#### WORK INSTRUCTIONS
Copy out every line in the entries below that includes "lowest".

──────────

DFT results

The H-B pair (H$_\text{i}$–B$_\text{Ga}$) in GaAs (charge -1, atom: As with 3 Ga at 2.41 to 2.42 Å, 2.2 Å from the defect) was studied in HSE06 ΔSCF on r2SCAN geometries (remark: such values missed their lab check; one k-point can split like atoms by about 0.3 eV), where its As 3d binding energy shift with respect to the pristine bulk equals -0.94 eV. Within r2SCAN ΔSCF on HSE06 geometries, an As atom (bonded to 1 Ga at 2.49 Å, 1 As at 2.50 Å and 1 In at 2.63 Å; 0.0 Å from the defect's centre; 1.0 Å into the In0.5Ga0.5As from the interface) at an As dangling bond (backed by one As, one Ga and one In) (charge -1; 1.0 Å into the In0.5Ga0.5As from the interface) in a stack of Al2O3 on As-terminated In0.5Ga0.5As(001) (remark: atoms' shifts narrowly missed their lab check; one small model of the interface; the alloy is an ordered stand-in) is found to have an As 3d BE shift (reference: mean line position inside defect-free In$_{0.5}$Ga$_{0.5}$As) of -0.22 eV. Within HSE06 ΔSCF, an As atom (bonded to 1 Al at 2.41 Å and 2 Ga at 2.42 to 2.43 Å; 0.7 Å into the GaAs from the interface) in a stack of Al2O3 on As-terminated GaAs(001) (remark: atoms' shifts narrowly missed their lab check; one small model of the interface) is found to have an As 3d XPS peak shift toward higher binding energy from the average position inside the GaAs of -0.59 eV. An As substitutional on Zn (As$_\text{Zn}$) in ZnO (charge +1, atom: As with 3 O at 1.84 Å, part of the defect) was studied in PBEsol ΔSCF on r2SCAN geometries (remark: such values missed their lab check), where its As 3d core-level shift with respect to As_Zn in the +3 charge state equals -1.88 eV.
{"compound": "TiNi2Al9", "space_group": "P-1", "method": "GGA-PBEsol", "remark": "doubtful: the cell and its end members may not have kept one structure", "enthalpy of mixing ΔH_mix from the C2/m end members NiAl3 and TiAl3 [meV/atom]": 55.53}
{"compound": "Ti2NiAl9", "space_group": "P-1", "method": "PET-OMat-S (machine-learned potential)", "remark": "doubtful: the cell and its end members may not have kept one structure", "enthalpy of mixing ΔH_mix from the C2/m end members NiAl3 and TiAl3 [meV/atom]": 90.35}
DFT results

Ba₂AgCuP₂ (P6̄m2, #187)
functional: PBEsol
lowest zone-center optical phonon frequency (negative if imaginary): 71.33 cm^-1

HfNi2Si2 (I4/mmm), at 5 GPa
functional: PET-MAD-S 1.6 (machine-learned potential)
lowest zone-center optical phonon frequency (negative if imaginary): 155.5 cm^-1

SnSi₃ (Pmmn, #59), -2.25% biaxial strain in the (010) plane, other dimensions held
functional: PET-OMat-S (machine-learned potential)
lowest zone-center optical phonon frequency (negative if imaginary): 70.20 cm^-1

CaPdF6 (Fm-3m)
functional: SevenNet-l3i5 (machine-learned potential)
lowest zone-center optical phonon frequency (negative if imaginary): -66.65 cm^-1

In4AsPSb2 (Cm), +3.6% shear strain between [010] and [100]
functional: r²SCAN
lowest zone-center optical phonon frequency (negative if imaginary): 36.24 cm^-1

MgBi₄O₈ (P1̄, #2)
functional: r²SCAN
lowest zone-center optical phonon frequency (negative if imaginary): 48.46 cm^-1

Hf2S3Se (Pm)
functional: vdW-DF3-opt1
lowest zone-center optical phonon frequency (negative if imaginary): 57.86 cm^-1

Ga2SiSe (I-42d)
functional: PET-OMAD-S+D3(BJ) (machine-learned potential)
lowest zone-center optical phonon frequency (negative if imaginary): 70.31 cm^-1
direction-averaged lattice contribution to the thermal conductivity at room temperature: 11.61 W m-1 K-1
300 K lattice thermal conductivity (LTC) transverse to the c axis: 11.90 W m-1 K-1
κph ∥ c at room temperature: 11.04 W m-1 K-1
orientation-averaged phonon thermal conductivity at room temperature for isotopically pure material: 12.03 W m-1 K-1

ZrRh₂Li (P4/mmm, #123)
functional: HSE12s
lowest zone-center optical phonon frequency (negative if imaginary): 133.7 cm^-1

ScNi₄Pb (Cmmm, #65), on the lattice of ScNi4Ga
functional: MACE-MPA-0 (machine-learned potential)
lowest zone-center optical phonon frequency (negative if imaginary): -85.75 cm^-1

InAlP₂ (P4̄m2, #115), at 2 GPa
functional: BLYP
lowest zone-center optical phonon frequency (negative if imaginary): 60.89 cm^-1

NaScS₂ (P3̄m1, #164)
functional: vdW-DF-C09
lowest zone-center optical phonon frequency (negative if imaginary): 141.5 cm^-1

──────────

#### ANSWER SPACE
lowest zone-center optical phonon frequency (negative if imaginary): 71.33 cm^-1
lowest zone-center optical phonon frequency (negative if imaginary): 155.5 cm^-1
lowest zone-center optical phonon frequency (negative if imaginary): 70.20 cm^-1
lowest zone-center optical phonon frequency (negative if imaginary): -66.65 cm^-1
lowest zone-center optical phonon frequency (negative if imaginary): 36.24 cm^-1
lowest zone-center optical phonon frequency (negative if imaginary): 48.46 cm^-1
lowest zone-center optical phonon frequency (negative if imaginary): 57.86 cm^-1
lowest zone-center optical phonon frequency (negative if imaginary): 70.31 cm^-1
lowest zone-center optical phonon frequency (negative if imaginary): 133.7 cm^-1
lowest zone-center optical phonon frequency (negative if imaginary): -85.75 cm^-1
lowest zone-center optical phonon frequency (negative if imaginary): 60.89 cm^-1
lowest zone-center optical phonon frequency (negative if imaginary): 141.5 cm^-1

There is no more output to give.